**Problem**
Give the lines below again exactly, starting with the line that holds "Task: estimate the HSE result for the" and going on through the line that holds "is 0.281 electrons.".

[Stored data entries]
BEGIN
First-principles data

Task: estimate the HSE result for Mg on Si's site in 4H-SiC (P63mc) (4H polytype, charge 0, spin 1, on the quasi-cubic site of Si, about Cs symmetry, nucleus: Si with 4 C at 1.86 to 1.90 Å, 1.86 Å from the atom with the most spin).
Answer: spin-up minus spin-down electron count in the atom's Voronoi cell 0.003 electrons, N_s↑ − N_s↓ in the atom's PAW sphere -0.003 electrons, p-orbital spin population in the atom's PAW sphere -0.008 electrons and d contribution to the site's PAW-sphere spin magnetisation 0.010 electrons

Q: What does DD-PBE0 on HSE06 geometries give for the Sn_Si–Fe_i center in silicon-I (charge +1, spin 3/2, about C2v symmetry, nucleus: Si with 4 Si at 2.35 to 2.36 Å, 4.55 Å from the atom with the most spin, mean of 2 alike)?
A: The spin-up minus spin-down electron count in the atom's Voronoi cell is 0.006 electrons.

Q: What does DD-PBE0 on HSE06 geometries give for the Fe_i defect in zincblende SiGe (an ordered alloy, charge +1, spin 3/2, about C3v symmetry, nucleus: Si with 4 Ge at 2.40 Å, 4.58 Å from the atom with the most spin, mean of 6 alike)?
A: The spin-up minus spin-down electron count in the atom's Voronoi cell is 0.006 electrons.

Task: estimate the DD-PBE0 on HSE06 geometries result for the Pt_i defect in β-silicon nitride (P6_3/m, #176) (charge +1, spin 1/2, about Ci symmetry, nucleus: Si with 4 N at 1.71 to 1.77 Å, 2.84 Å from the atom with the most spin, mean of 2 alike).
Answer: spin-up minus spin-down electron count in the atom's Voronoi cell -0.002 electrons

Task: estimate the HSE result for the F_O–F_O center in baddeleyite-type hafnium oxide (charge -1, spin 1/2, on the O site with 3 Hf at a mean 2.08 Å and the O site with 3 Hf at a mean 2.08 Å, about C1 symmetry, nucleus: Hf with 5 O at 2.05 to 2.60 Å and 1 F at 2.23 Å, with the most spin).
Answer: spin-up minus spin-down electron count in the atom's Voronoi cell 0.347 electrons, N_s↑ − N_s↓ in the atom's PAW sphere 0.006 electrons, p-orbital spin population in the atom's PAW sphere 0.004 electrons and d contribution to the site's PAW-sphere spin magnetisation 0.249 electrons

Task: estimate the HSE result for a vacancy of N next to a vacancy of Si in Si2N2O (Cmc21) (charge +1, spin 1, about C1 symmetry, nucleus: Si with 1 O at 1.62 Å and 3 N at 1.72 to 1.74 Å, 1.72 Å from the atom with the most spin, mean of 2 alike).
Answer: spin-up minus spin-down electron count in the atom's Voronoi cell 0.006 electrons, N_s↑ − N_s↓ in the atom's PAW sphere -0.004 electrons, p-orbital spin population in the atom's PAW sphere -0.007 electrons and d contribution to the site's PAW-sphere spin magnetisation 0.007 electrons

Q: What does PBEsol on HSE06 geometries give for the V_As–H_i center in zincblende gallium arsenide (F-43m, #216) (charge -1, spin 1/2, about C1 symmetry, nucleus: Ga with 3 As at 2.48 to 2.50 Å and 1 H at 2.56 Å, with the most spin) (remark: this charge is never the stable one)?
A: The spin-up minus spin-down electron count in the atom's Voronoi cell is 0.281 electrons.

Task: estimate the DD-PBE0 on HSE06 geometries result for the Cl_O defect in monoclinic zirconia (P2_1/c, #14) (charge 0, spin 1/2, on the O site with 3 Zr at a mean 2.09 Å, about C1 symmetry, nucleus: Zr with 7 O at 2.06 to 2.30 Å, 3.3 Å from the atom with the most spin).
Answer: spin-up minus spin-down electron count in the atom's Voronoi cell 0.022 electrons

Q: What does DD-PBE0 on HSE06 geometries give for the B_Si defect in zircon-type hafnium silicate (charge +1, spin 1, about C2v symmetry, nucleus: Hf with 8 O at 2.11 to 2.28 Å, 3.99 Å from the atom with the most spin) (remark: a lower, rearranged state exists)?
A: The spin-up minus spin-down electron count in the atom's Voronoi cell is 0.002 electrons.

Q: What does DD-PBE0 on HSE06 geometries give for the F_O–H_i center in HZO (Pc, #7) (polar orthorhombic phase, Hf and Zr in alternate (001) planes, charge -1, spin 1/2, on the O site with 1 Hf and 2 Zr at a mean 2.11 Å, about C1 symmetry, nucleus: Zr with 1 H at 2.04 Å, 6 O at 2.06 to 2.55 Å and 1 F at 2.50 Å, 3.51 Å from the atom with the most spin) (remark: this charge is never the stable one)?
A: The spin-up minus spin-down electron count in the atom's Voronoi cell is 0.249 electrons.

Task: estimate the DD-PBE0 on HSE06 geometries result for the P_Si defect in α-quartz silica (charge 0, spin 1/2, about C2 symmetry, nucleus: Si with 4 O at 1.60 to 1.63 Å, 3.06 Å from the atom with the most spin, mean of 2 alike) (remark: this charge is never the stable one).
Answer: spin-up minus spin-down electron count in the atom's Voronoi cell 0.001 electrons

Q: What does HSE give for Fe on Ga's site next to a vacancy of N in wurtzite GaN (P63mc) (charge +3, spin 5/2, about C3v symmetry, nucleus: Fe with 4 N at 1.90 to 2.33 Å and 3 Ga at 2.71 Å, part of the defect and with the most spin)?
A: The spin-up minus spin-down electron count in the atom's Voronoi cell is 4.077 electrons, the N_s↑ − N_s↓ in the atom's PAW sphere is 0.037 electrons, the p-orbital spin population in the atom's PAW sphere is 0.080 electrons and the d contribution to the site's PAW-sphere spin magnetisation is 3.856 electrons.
END
**Output of the task**
Task: estimate the HSE result for the F_O–F_O center in baddeleyite-type hafnium oxide (charge -1, spin 1/2, on the O site with 3 Hf at a mean 2.08 Å and the O site with 3 Hf at a mean 2.08 Å, about C1 symmetry, nucleus: Hf with 5 O at 2.05 to 2.60 Å and 1 F at 2.23 Å, with the most spin).
Answer: spin-up minus spin-down electron count in the atom's Voronoi cell 0.347 electrons, N_s↑ − N_s↓ in the atom's PAW sphere 0.006 electrons, p-orbital spin population in the atom's PAW sphere 0.004 electrons and d contribution to the site's PAW-sphere spin magnetisation 0.249 electrons

Task: estimate the HSE result for a vacancy of N next to a vacancy of Si in Si2N2O (Cmc21) (charge +1, spin 1, about C1 symmetry, nucleus: Si with 1 O at 1.62 Å and 3 N at 1.72 to 1.74 Å, 1.72 Å from the atom with the most spin, mean of 2 alike).
Answer: spin-up minus spin-down electron count in the atom's Voronoi cell 0.006 electrons, N_s↑ − N_s↓ in the atom's PAW sphere -0.004 electrons, p-orbital spin population in the atom's PAW sphere -0.007 electrons and d contribution to the site's PAW-sphere spin magnetisation 0.007 electrons

Q: What does PBEsol on HSE06 geometries give for the V_As–H_i center in zincblende gallium arsenide (F-43m, #216) (charge -1, spin 1/2, about C1 symmetry, nucleus: Ga with 3 As at 2.48 to 2.50 Å and 1 H at 2.56 Å, with the most spin) (remark: this charge is never the stable one)?
A: The spin-up minus spin-down electron count in the atom's Voronoi cell is 0.281 electrons.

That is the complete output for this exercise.